Task brief
Using the records that appear below, write out exactly the lines from the one with "1.15 & -1.61 \\" through the one with "Calculated properties", keeping both end lines.

(Data excerpts begins)

Compound & Symmetry & Method & Average Bader charge of Sc [e] & Average Bader charge of Ti [e] & Average Bader charge of Ga [e] \\
\hline
Sc$_{2}$Ti$_{3}$Ga$_{4}$ & P2$_{1}$/c & DFT-r2SCAN & 1.51 & 1.15 & -1.61 \\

First-principles data

When Rh on Si's site in zinc-blende GeSi in F-43m is calculated with r2SCAN, the Rh–Ge nearest-neighbour bond length for charge -1 is 2.32 Å and the off-center distance of the Rh dopant, charge state -1 is 0.28 Å.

Calculated properties

Q: What does r2SCAN meta-GGA give for KCoO2 (space group #129)?
A: The B_0 is 75 GPa.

Ti₂HfCN₂ [P-3m1, No. 164]; r2SCAN meta-GGA; lattice constant a: 3.115 Å; lattice constant c: 7.517 Å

(Data excerpts ends)

Your solution
Sc$_{2}$Ti$_{3}$Ga$_{4}$ & P2$_{1}$/c & DFT-r2SCAN & 1.51 & 1.15 & -1.61 \\

First-principles data

When Rh on Si's site in zinc-blende GeSi in F-43m is calculated with r2SCAN, the Rh–Ge nearest-neighbour bond length for charge -1 is 2.32 Å and the off-center distance of the Rh dopant, charge state -1 is 0.28 Å.

Calculated properties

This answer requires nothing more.